The problem – Print out the data below with every line intact.

Record excerpts –
===============
First-principles data

1. melilite-type CdGe2OS6Sr2: DFT (r2SCAN) m_e* 0.28 m0
2. Al3As2P [Cmc21]: HSE12 (remark: doubtful) m_e* 0.30 m0
3. rhodium bromide (RhBr3) [C2/m]: r2SCAN+D3(BJ) m_e* 1.08 m0
4. Cu2Al4AsPSe4 [C222]: DFT (r2SCAN) m_e* 0.27 m0
5. C2ClFLa2N4 [Pm]: AM05 m_e* 2.70 m0
6. InAl5PAs5 [Cm]: TPSS (remark: doubtful) m_e* 0.31 m0
7. InPSZn [R3m]: vdW-DF2 m_e* 0.09 m0
8. sodium lithium rhodium sulfide (Na2LiRh3S6) [R-3]: SOGGA m_e* 0.36 m0
9. magnesium silver gallium sulfide (Mg2AgGaS4) [I-42m]: DFT (PBEsol) m_e* 0.21 m0
10. InSb5Se4Te5 [Cm], ultrathin sheet, 2-layer-thick film: DFT (LDA) (remark: doubtful) m_e* 0.15 m0
11. ordered KAlSe1.5S0.5 [P1]: DFT (r2SCAN) m_e* 0.29 m0
12. MgMoO6Te [P21212]: rVV10 m_e* 1.68 m0
13. ScInCrF6 [C2]: r2SCAN+rVV10 (remark: doubtful) m_e* 3.23 m0
14. Br4InOTa [C2], ultrathin sheet, thickness 1 layer: hybrid DFT (HSE06) m_e* 0.49 m0
15. H3Lu3Se2Te [R32]: PBEsol+D3(BJ) m_e* 0.22 m0
16. barium strontium scandium oxide (BaSr2Sc2O6) [I4/mmm]: r2SCAN+D3(BJ)-ATM m_e* 1.06 m0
===============
Reply –
First-principles data

1. melilite-type CdGe2OS6Sr2: DFT (r2SCAN) m_e* 0.28 m0
2. Al3As2P [Cmc21]: HSE12 (remark: doubtful) m_e* 0.30 m0
3. rhodium bromide (RhBr3) [C2/m]: r2SCAN+D3(BJ) m_e* 1.08 m0
4. Cu2Al4AsPSe4 [C222]: DFT (r2SCAN) m_e* 0.27 m0
5. C2ClFLa2N4 [Pm]: AM05 m_e* 2.70 m0
6. InAl5PAs5 [Cm]: TPSS (remark: doubtful) m_e* 0.31 m0
7. InPSZn [R3m]: vdW-DF2 m_e* 0.09 m0
8. sodium lithium rhodium sulfide (Na2LiRh3S6) [R-3]: SOGGA m_e* 0.36 m0
9. magnesium silver gallium sulfide (Mg2AgGaS4) [I-42m]: DFT (PBEsol) m_e* 0.21 m0
10. InSb5Se4Te5 [Cm], ultrathin sheet, 2-layer-thick film: DFT (LDA) (remark: doubtful) m_e* 0.15 m0
11. ordered KAlSe1.5S0.5 [P1]: DFT (r2SCAN) m_e* 0.29 m0
12. MgMoO6Te [P21212]: rVV10 m_e* 1.68 m0
13. ScInCrF6 [C2]: r2SCAN+rVV10 (remark: doubtful) m_e* 3.23 m0
14. Br4InOTa [C2], ultrathin sheet, thickness 1 layer: hybrid DFT (HSE06) m_e* 0.49 m0
15. H3Lu3Se2Te [R32]: PBEsol+D3(BJ) m_e* 0.22 m0
16. barium strontium scandium oxide (BaSr2Sc2O6) [I4/mmm]: r2SCAN+D3(BJ)-ATM m_e* 1.06 m0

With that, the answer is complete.